* [Work to be completed]
When the material ends, stop; until then, set down every line exactly.

* [Data]
DFT results

I-42m Cu2HgSiTe4(110) on R3m Sb2TeSe2(0001) | r²SCAN+rVV10 | work of separation: 0.27 J/m² | shortest distance across: 2.55 Å
MoSi2(001)/Si(110) contact with Sn dopant atoms on interfacial Si sites, 1.59 x 10^14 cm^-2 | HSE06 (remark: the contact is strongly strained; an idealized interface; the same calculation in r2SCAN failed its lab check) | energy relative to the main interface site (in place of Si, in the interior of Si): 0.59 eV | energy relative to the main interface site (in place of Si, in the second atomic layer of Si): 0.42 eV | energy relative to the main interface site (in place of Si, in the first atomic layer of Si): 0.00 eV | energy relative to the main interface site (in place of Si, in the interior of MoSi2): 1.85 eV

* [Exercise solution]
DFT results

I-42m Cu2HgSiTe4(110) on R3m Sb2TeSe2(0001) | r²SCAN+rVV10 | work of separation: 0.27 J/m² | shortest distance across: 2.55 Å
MoSi2(001)/Si(110) contact with Sn dopant atoms on interfacial Si sites, 1.59 x 10^14 cm^-2 | HSE06 (remark: the contact is strongly strained; an idealized interface; the same calculation in r2SCAN failed its lab check) | energy relative to the main interface site (in place of Si, in the interior of Si): 0.59 eV | energy relative to the main interface site (in place of Si, in the second atomic layer of Si): 0.42 eV | energy relative to the main interface site (in place of Si, in the first atomic layer of Si): 0.00 eV | energy relative to the main interface site (in place of Si, in the interior of MoSi2): 1.85 eV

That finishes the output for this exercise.